WHAT YOU NEED TO DO: Go to the line in the entries below that holds "F 6.688 13.233 -2.477" and repeat exactly from there through the line that holds "F 3.681 6.465 -0.007", inclusive.

══════

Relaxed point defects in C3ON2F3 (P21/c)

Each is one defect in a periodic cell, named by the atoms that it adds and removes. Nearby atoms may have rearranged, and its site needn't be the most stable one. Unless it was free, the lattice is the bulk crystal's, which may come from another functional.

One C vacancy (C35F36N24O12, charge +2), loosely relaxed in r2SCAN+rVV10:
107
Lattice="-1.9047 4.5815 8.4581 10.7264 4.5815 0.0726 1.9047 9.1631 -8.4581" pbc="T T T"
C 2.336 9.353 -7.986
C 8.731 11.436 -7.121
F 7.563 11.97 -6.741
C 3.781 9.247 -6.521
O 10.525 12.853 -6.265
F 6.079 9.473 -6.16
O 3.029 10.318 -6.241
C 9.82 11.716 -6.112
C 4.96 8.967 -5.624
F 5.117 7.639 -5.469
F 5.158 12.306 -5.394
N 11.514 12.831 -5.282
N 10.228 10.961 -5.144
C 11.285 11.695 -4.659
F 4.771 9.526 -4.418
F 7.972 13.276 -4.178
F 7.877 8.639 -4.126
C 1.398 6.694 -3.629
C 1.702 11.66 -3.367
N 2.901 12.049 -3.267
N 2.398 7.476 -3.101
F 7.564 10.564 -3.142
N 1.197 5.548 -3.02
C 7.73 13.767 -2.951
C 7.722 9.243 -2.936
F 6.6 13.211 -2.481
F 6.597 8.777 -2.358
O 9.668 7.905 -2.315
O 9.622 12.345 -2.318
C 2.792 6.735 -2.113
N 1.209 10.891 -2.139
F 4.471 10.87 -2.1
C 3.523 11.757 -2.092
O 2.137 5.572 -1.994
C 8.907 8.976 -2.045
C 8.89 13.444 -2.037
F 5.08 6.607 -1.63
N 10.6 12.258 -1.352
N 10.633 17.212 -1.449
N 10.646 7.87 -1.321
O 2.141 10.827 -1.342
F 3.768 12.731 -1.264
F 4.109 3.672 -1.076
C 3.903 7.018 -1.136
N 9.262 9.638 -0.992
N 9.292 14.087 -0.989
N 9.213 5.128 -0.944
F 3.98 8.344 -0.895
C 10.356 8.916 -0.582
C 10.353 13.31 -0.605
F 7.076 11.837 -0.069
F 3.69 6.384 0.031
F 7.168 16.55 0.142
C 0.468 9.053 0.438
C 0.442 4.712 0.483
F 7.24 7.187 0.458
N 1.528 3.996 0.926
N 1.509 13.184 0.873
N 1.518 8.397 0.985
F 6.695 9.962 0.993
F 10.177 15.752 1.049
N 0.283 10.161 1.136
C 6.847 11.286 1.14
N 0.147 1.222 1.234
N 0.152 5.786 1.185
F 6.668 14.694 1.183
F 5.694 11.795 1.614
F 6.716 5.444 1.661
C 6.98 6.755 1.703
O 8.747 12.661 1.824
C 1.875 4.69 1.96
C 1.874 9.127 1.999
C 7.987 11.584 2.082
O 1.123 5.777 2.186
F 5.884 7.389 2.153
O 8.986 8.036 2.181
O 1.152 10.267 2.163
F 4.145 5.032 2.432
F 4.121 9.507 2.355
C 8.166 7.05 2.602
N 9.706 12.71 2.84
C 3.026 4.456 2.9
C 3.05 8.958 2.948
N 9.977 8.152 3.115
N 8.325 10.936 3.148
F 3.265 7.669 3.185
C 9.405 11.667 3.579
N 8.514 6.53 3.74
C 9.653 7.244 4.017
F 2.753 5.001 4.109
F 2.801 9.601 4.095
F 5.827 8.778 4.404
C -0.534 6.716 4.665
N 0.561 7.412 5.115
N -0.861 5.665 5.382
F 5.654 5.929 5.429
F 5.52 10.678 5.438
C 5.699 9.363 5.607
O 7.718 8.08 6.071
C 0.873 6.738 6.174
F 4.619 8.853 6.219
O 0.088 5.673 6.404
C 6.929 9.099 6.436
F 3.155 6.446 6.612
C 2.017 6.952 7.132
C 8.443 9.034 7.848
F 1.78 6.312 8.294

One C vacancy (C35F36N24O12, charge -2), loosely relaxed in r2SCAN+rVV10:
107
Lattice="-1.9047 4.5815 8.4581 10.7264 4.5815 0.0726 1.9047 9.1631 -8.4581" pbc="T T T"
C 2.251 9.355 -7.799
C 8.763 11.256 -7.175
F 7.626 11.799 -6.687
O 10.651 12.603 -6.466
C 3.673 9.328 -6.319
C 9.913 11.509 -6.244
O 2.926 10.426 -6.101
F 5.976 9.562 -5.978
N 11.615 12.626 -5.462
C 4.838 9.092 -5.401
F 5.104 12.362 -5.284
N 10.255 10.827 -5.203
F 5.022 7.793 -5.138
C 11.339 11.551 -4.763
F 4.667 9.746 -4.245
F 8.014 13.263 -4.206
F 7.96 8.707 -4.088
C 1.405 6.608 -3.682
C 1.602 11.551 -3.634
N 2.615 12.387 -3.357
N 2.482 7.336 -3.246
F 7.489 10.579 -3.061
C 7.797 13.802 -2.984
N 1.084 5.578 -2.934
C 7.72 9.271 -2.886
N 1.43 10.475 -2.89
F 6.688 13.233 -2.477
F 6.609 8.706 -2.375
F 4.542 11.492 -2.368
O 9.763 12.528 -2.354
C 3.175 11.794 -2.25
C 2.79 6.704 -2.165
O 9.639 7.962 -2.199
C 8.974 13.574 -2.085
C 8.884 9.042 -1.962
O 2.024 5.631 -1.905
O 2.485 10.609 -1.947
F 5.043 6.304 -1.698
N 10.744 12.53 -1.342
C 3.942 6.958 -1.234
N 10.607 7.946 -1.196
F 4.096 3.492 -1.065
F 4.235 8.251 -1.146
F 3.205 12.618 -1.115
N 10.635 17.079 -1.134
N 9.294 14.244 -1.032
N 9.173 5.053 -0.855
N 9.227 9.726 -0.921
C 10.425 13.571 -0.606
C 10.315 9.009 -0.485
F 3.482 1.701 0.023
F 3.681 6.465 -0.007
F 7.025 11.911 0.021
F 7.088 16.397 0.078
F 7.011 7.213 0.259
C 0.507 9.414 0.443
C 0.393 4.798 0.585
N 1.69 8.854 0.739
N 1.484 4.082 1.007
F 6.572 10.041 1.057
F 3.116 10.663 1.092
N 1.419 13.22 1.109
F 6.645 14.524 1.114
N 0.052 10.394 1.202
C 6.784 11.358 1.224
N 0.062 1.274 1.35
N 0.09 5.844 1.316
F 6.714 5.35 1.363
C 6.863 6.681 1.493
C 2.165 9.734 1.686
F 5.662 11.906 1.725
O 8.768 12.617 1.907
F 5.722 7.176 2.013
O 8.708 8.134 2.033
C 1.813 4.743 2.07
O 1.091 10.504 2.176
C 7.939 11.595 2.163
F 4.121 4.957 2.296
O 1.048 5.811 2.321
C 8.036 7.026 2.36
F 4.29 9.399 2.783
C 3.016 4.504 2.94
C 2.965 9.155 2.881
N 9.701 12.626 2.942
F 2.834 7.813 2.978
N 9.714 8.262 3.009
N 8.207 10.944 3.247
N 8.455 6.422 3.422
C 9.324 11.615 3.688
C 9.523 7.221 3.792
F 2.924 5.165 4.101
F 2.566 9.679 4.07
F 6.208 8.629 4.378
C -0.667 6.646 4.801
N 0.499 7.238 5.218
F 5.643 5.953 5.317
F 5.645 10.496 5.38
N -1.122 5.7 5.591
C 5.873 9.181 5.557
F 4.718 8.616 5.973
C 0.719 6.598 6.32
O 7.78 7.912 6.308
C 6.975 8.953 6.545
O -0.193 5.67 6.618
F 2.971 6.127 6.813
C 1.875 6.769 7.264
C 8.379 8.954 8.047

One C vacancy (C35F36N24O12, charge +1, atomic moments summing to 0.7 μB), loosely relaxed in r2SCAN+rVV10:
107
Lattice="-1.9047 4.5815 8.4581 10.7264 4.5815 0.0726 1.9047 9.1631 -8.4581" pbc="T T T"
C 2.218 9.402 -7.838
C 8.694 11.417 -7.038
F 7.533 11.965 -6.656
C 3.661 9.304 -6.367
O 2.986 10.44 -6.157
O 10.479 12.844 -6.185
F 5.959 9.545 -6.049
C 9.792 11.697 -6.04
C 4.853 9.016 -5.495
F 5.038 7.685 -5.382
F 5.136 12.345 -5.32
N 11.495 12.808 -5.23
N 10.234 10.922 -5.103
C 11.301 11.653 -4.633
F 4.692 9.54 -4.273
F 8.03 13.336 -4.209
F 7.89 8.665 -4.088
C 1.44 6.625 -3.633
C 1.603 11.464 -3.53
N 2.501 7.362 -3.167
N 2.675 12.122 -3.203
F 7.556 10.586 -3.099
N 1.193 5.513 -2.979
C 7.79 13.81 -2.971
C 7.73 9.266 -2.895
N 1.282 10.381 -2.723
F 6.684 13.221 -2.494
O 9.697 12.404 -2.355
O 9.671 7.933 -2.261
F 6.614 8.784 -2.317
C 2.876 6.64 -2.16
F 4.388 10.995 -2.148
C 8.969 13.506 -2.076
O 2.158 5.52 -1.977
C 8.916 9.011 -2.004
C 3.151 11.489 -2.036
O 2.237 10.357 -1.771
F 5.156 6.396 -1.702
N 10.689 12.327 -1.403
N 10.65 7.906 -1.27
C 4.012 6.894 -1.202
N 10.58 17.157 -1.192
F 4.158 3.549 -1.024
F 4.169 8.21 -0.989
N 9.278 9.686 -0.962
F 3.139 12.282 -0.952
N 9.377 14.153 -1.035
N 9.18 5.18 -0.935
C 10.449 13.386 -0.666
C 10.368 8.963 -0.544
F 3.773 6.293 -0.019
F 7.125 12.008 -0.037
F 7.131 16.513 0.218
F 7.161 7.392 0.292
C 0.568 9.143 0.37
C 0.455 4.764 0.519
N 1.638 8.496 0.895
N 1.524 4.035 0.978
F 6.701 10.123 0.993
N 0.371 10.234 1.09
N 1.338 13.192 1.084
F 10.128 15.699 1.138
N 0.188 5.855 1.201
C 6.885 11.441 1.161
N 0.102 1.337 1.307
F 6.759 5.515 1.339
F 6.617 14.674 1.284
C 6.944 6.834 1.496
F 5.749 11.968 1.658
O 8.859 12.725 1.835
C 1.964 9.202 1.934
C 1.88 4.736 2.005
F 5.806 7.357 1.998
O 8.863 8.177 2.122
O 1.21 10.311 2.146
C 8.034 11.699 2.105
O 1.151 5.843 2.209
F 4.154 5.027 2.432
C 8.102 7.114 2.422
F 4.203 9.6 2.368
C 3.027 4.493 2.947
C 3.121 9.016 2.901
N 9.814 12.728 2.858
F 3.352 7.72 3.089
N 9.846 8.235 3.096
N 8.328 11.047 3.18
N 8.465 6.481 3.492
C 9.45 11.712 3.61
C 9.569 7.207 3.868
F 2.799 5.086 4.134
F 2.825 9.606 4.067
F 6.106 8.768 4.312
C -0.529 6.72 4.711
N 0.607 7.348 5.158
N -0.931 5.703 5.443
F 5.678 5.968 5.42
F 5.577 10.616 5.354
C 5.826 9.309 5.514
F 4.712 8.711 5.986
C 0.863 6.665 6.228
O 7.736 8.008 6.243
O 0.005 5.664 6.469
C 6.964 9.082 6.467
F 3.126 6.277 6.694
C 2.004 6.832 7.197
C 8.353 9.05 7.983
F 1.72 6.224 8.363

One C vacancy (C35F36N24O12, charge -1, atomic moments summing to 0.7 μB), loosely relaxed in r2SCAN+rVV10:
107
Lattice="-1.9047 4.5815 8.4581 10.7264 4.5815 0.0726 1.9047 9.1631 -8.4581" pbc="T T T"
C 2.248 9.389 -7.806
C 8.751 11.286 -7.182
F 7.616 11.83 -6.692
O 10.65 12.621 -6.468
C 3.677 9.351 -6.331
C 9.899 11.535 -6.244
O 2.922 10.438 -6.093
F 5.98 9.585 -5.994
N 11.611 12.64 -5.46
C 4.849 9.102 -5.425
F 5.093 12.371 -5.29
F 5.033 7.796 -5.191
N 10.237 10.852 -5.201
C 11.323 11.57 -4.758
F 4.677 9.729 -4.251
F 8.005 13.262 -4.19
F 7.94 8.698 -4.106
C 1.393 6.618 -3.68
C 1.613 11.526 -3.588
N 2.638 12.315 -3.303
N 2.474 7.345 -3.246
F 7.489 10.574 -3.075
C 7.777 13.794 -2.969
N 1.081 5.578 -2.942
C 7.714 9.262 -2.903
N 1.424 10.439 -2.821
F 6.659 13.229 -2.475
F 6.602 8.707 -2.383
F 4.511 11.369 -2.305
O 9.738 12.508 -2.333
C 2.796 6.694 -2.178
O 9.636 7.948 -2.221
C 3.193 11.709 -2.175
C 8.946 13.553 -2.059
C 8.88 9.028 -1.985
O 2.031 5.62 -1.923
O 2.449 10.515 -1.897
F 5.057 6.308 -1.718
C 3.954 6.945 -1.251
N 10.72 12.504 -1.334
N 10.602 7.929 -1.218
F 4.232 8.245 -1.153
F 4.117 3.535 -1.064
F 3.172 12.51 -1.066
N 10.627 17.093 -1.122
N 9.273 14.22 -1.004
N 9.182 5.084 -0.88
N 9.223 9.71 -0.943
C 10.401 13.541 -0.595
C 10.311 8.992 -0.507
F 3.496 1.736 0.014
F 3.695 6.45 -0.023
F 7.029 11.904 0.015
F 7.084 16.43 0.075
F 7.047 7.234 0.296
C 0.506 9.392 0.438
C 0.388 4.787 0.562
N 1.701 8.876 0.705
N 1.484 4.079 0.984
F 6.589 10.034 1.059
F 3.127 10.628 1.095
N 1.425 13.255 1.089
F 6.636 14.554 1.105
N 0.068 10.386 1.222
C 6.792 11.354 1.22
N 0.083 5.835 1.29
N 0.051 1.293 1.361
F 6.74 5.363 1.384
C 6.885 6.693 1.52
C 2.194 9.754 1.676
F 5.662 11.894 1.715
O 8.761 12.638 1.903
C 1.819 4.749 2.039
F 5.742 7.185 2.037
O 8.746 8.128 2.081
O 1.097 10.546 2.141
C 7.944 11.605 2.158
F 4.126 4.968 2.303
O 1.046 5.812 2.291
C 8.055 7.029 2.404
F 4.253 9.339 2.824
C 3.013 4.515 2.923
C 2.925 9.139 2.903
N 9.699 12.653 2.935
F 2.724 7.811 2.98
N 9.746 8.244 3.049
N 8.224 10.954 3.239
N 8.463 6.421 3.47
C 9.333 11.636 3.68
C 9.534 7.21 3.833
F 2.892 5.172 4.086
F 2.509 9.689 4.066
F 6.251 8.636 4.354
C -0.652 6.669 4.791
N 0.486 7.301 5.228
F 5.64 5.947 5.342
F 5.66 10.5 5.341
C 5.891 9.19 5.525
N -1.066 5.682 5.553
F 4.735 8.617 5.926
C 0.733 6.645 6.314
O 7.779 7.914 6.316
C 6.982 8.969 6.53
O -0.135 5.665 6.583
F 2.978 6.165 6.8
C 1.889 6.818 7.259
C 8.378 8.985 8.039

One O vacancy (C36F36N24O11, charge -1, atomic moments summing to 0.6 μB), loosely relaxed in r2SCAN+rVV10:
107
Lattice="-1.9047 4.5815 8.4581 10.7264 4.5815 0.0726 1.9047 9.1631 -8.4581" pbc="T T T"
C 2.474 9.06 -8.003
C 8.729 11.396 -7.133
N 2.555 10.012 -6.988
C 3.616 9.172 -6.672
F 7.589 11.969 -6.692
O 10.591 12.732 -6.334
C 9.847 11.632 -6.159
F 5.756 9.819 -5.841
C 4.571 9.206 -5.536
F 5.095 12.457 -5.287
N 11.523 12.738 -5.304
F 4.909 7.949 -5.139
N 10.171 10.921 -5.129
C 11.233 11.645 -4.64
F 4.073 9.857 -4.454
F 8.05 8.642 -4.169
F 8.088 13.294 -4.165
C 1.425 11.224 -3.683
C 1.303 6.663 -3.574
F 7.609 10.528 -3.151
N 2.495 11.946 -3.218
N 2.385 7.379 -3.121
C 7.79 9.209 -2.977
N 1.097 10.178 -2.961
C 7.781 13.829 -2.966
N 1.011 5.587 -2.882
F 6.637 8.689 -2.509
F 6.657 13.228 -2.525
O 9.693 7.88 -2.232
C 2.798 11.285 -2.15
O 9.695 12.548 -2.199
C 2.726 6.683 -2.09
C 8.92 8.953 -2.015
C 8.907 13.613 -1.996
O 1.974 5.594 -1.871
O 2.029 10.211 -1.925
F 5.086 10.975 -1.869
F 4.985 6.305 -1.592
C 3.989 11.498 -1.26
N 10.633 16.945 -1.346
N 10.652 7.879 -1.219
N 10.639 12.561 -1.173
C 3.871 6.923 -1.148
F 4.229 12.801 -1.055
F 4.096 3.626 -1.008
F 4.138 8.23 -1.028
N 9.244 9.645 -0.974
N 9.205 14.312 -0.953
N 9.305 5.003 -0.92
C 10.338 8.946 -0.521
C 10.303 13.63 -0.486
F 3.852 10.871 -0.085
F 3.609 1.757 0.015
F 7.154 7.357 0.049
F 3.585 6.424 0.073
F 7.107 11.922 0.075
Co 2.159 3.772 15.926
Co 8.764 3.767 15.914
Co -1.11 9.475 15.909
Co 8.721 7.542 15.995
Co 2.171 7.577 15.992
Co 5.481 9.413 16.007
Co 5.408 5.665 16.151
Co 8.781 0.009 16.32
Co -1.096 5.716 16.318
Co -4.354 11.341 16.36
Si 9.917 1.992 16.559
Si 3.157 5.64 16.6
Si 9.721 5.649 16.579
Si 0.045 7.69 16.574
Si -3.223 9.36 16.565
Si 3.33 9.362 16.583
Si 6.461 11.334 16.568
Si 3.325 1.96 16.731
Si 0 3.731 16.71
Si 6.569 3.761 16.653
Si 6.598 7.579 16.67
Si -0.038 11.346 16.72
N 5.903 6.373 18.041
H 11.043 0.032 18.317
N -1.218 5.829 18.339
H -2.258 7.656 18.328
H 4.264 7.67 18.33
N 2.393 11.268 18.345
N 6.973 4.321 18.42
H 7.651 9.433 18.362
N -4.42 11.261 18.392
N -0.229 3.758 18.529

══════

SOLUTION TO THIS TASK:
F 6.688 13.233 -2.477
F 6.609 8.706 -2.375
F 4.542 11.492 -2.368
O 9.763 12.528 -2.354
C 3.175 11.794 -2.25
C 2.79 6.704 -2.165
O 9.639 7.962 -2.199
C 8.974 13.574 -2.085
C 8.884 9.042 -1.962
O 2.024 5.631 -1.905
O 2.485 10.609 -1.947
F 5.043 6.304 -1.698
N 10.744 12.53 -1.342
C 3.942 6.958 -1.234
N 10.607 7.946 -1.196
F 4.096 3.492 -1.065
F 4.235 8.251 -1.146
F 3.205 12.618 -1.115
N 10.635 17.079 -1.134
N 9.294 14.244 -1.032
N 9.173 5.053 -0.855
N 9.227 9.726 -0.921
C 10.425 13.571 -0.606
C 10.315 9.009 -0.485
F 3.482 1.701 0.023
F 3.681 6.465 -0.007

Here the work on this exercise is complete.